#### [TASK DETAILS]
Count the lines in the following data that include "change". Please write only the number.

--- START ---

With HSE, we obtain for Li₂ScMnS₄ (P2/m) a DOS near E_F (about ±0.4 eV) of 0.115 states/eV per atom, a spin polarization around the Fermi energy of 99.70 % and a maximum site-projected spin moment of 4.075 μ_B.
1. Ge6TeSe2S3 (P1): PBE0 (remark: doubtful: it includes the strain energy of another functional's geometry) energy relative to the composition-weighted average of Ge6TeSe5 and Ge6TeS5 in their Cm forms 1.297 meV per atom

Calculated properties

Compound & Theory & Remark & Result \\
\hline
trigonal La$_2$O$_2$Se(01-11) covered by cubic LaPd$_3$(100) & r2SCAN+rVV10 & - & minimum atom–atom distance between film and substrate 2.38 Å; interface dipole potential step ΔV 1.48 eV \\
ZrSi$_2$ contact to BAs(001) & r2SCAN meta-GGA & - & interfacial energy σ 0.739 J m⁻² \\
hexagonal BaAgP(10-10) covered by cubic InAs(110), lattice match 2 & r2SCAN+rVV10 & - & work of separation 0.843 J m⁻²; minimum atom–atom distance between film and substrate 2.60 Å; interface dipole potential step ΔV 0.712 eV \\
Fm-3m Pt(111) on Pbcn Mo2C(111), fit 2 & r2SCAN+rVV10 & - & work of separation 4.65 J m⁻²; minimum atom–atom distance between film and substrate 2.09 Å; ΔΦ (film relative to the substrate) 1.75 eV \\
junction between PbSn$_x$Ti$_{1-x}$O$_3$ (x = 0.5) and K$_x$Na$_{1-x}$SbO$_3$ (x = 0.5), coherently strained to (001)-oriented K$_{0.5}$Na$_{0.5}$SbO$_3$ & a dielectric-dependent hybrid+SOC & this method failed a lab check: barrier for electrons & conduction band step from the first layer to the second layer -2.02 eV \\
film of cubic Al(111) on tetragonal Ba$_3$SiO$_5$(112) & r2SCAN+rVV10 with HSE06 band edges & this method failed a lab check: a barrier's change between two metals on one substrate & n-type Schottky barrier height 3.74 eV; p-type Schottky barrier height 1.20 eV \\
In0.0625Ga0.9375As/In0.3125Ga0.6875As0.9375P0.0625 on In0.4375Ga0.5625P(001) & HSE06+SOC & - & conduction band step from the first layer to the second layer -0.179 eV; valence band step from the second layer to the first layer -0.0718 eV; computed E$_g$(first layer) 1.21 eV; computed E$_g$(second layer) 0.956 eV \\
Pm-3m YMg(100) on P4/nmm AgLaOS(102) & r2SCAN+rVV10 with HSE06 band edges & this method failed a lab check: a barrier's change between two metals on one substrate & n-type Schottky barrier height 0.113 eV; p-type Schottky barrier height 2.28 eV \\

--- END ---

#### [FINISHED EXERCISE]
2